Search the records below for the word "rhombohedral" and show every line where it occurs.

Exercise data below:

Task: estimate the ML-r2SCAN result for rhombohedral Y<sub>2</sub>AsS (R-3).
Answer: states at the Fermi level 0.31 per eV per atom

Task: estimate the ML-r2SCAN result for tetragonal Au<sub>2</sub>YGe<sub>2</sub> (P4/nmm).
Answer: states at the Fermi level 0.31 per eV per atom

Q: What does ML-r2SCAN give for orthorhombic GaCuTi<sub>3</sub> (Cmcm)?
A: The states at the Fermi level is 0.58 per eV per atom.

Task: estimate the ML-r2SCAN result for monoclinic CoMgScSi<sub>2</sub> (P2).
Answer: states at the Fermi level 0.41 per eV per atom

Task: estimate the ML-r2SCAN result for tetragonal Cu<sub>2</sub>Y<sub>3</sub> (P4/mbm).
Answer: states at the Fermi level 1.0 per eV per atom

Q: What does ML-r2SCAN give for cubic InAg<sub>2</sub>Sm (F-43m)?
A: The states at the Fermi level is 0.34 per eV per atom.

Task: estimate the ML-r2SCAN result for orthorhombic GaPdSr (Pnma).
Answer: states at the Fermi level 0.57 per eV per atom

Task: estimate the ML-r2SCAN result for rhombohedral GaPtNiTi (R-3m).
Answer: states at the Fermi level 0.64 per eV per atom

End of Exercise data.

Finished exercise →
Task: estimate the ML-r2SCAN result for rhombohedral Y<sub>2</sub>AsS (R-3).
Task: estimate the ML-r2SCAN result for rhombohedral GaPtNiTi (R-3m).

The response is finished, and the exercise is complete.